--- Task item ---
Restate, word for word, every line of the data.

--- Collected material ---
______________________________

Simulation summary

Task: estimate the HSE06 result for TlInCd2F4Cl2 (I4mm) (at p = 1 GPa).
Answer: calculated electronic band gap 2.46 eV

______________________________

--- Solution to the problem ---
Simulation summary

Task: estimate the HSE06 result for TlInCd2F4Cl2 (I4mm) (at p = 1 GPa).
Answer: calculated electronic band gap 2.46 eV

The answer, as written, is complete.